• [Problem]:
A faithful copy of all the data below, please; leave no line out.
============
Calculations on B$_{4}$PAs$_{2}$Sb (space group #160) with DFT (LDA) yield a hole mass (harmonic mean over directions) of 0.290 m_e.
Calculations on H$_{O}$ (site 3 of 3) in thortveitite-type Sc$_{2}$Si$_{2}$O$_{7}$ (substitution level 1/21) with DFT-PBEsol yield a substitution energy of 6.47 eV.
Calculations on W$_{6}$MoNb (space group #47) with DFT (r2SCAN) yield a lattice constant a of 3.176 Å, a lattice constant b of 4.511 Å, a lattice constant c of 8.980 Å, a density of 16.67 g/cm³, a mean distance to the nearest neighbour of 2.735 Å and a mean distance from Mo to its 8 nearest neighbours of 2.747 Å.
With DFT (r2SCAN), we obtain for a (11$\bar{2}$0) surface slab of PdSe$_{2}$ (roughly 8 Å in thickness, outermost Pd sites occupied by Pt) a density of states within about 0.2 eV of the Fermi level of 0.565 states/eV per atom.
With rVV10, we obtain for Sb$_{S}$ (site 1 of 4) in Al$_{3}$Ga$_{5}$Se$_{4}$S$_{4}$ (space group #156) (substitution level 1/12) a substitution energy of 2.76 eV.
With hybrid DFT (HSE06), we obtain for a (11-20) film of AuSnAs (about 8 Å thick (on the ordered crystal's own axes)) a density of states within about 0.2 eV of the Fermi level of 0.375 states/eV per atom.
With r2SCAN+D3(BJ), we obtain for Pt$_{In}$ in zinc-blende InAs (space group #216) (substitution level 1/16) (remark: doubtful: the moment doesn't fit the electron count, so bands are partly filled on this k-mesh) a net spin moment of the cell of 1.824 μB and a largest spin moment on one atom of 0.482 μB.
Calculations on the (100) surface of AlAu$_{2}$Ba$_{6}$ (space group #69) (5.7 Å thick) with DFT (r2SCAN) yield a surface energy of 0.39 J/m².
With hybrid DFT (HSE06), we obtain for a sheet of Pt2SSe2Te (space group P21) (1 layer) (remark: doubtful) an electron affinity of 3.73 eV.
With DFT (r2SCAN), we obtain for C$_{i}^{0}$ in CrV$_{4}$Ti (space group #12) (supercell of 24 atoms) a density of states within about 0.4 eV of the Fermi level of 1.275 states/eV per atom.
With DFT-PBEsol, we obtain for Si$_{Ga}$ (next to 4 Cu, 9 Ga and 1 Sc) in Ga$_{7}$Cu$_{5}$Sc (space group #8) (substitution level 1/14) a density of states within about 0.4 eV of the Fermi level of 0.266 states/eV per atom.
With OFR2, we obtain for Mg substituting for Ti in TiV3 (space group Fm-3m) (1 in 8) a density of states within about 0.4 eV of the Fermi level of 1.702 states/eV per atom.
============
• [Output for this task]:
Calculations on B$_{4}$PAs$_{2}$Sb (space group #160) with DFT (LDA) yield a hole mass (harmonic mean over directions) of 0.290 m_e.
Calculations on H$_{O}$ (site 3 of 3) in thortveitite-type Sc$_{2}$Si$_{2}$O$_{7}$ (substitution level 1/21) with DFT-PBEsol yield a substitution energy of 6.47 eV.
Calculations on W$_{6}$MoNb (space group #47) with DFT (r2SCAN) yield a lattice constant a of 3.176 Å, a lattice constant b of 4.511 Å, a lattice constant c of 8.980 Å, a density of 16.67 g/cm³, a mean distance to the nearest neighbour of 2.735 Å and a mean distance from Mo to its 8 nearest neighbours of 2.747 Å.
With DFT (r2SCAN), we obtain for a (11$\bar{2}$0) surface slab of PdSe$_{2}$ (roughly 8 Å in thickness, outermost Pd sites occupied by Pt) a density of states within about 0.2 eV of the Fermi level of 0.565 states/eV per atom.
With rVV10, we obtain for Sb$_{S}$ (site 1 of 4) in Al$_{3}$Ga$_{5}$Se$_{4}$S$_{4}$ (space group #156) (substitution level 1/12) a substitution energy of 2.76 eV.
With hybrid DFT (HSE06), we obtain for a (11-20) film of AuSnAs (about 8 Å thick (on the ordered crystal's own axes)) a density of states within about 0.2 eV of the Fermi level of 0.375 states/eV per atom.
With r2SCAN+D3(BJ), we obtain for Pt$_{In}$ in zinc-blende InAs (space group #216) (substitution level 1/16) (remark: doubtful: the moment doesn't fit the electron count, so bands are partly filled on this k-mesh) a net spin moment of the cell of 1.824 μB and a largest spin moment on one atom of 0.482 μB.
Calculations on the (100) surface of AlAu$_{2}$Ba$_{6}$ (space group #69) (5.7 Å thick) with DFT (r2SCAN) yield a surface energy of 0.39 J/m².
With hybrid DFT (HSE06), we obtain for a sheet of Pt2SSe2Te (space group P21) (1 layer) (remark: doubtful) an electron affinity of 3.73 eV.
With DFT (r2SCAN), we obtain for C$_{i}^{0}$ in CrV$_{4}$Ti (space group #12) (supercell of 24 atoms) a density of states within about 0.4 eV of the Fermi level of 1.275 states/eV per atom.
With DFT-PBEsol, we obtain for Si$_{Ga}$ (next to 4 Cu, 9 Ga and 1 Sc) in Ga$_{7}$Cu$_{5}$Sc (space group #8) (substitution level 1/14) a density of states within about 0.4 eV of the Fermi level of 0.266 states/eV per atom.
With OFR2, we obtain for Mg substituting for Ti in TiV3 (space group Fm-3m) (1 in 8) a density of states within about 0.4 eV of the Fermi level of 1.702 states/eV per atom.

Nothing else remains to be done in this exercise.